YOUR OBJECTIVE: Could you return the lines below exactly, from the first line up to and including the line that holds "monoclinic TiVW4N6 in"?

INFORMATION GIVEN:
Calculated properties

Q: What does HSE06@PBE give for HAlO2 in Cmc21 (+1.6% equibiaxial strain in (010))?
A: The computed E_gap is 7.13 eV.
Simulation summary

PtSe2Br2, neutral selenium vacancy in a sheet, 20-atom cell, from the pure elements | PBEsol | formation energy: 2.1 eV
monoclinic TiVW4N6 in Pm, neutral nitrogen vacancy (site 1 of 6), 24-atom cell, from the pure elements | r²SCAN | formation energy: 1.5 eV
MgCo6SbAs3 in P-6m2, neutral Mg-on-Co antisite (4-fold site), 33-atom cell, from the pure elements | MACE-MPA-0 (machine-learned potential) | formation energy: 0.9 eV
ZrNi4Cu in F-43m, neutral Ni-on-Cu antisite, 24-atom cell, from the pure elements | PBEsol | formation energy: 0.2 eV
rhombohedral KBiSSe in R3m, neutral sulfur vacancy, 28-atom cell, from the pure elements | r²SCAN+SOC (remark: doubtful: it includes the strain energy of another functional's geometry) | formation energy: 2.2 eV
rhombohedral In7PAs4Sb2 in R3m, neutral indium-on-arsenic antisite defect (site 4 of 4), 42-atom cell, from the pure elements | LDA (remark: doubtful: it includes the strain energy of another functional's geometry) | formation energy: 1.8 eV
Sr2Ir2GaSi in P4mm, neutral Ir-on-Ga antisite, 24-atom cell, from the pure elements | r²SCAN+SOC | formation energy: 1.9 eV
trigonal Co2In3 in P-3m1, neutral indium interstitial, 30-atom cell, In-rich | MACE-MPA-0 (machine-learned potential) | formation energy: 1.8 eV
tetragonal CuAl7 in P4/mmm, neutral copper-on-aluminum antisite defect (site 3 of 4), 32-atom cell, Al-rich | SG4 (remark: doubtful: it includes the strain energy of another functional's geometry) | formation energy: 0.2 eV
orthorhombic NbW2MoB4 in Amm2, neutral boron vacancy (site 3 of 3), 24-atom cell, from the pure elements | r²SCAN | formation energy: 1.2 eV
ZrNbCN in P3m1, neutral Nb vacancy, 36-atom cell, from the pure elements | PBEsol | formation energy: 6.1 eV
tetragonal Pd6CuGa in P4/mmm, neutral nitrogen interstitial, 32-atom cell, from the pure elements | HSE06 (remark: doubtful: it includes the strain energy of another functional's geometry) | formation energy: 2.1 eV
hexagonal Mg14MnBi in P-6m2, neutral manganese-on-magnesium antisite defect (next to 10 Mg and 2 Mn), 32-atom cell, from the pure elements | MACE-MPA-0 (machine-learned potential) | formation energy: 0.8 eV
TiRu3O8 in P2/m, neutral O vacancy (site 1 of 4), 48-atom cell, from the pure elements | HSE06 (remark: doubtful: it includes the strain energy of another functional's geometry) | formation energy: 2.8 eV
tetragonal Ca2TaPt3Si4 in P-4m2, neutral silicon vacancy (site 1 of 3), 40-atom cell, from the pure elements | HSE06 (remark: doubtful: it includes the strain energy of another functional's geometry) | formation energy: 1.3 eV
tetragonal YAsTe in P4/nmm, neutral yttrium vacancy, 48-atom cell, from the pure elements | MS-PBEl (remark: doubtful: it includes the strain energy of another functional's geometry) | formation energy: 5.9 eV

REPLY:
Calculated properties

Q: What does HSE06@PBE give for HAlO2 in Cmc21 (+1.6% equibiaxial strain in (010))?
A: The computed E_gap is 7.13 eV.
Simulation summary

PtSe2Br2, neutral selenium vacancy in a sheet, 20-atom cell, from the pure elements | PBEsol | formation energy: 2.1 eV
monoclinic TiVW4N6 in Pm, neutral nitrogen vacancy (site 1 of 6), 24-atom cell, from the pure elements | r²SCAN | formation energy: 1.5 eV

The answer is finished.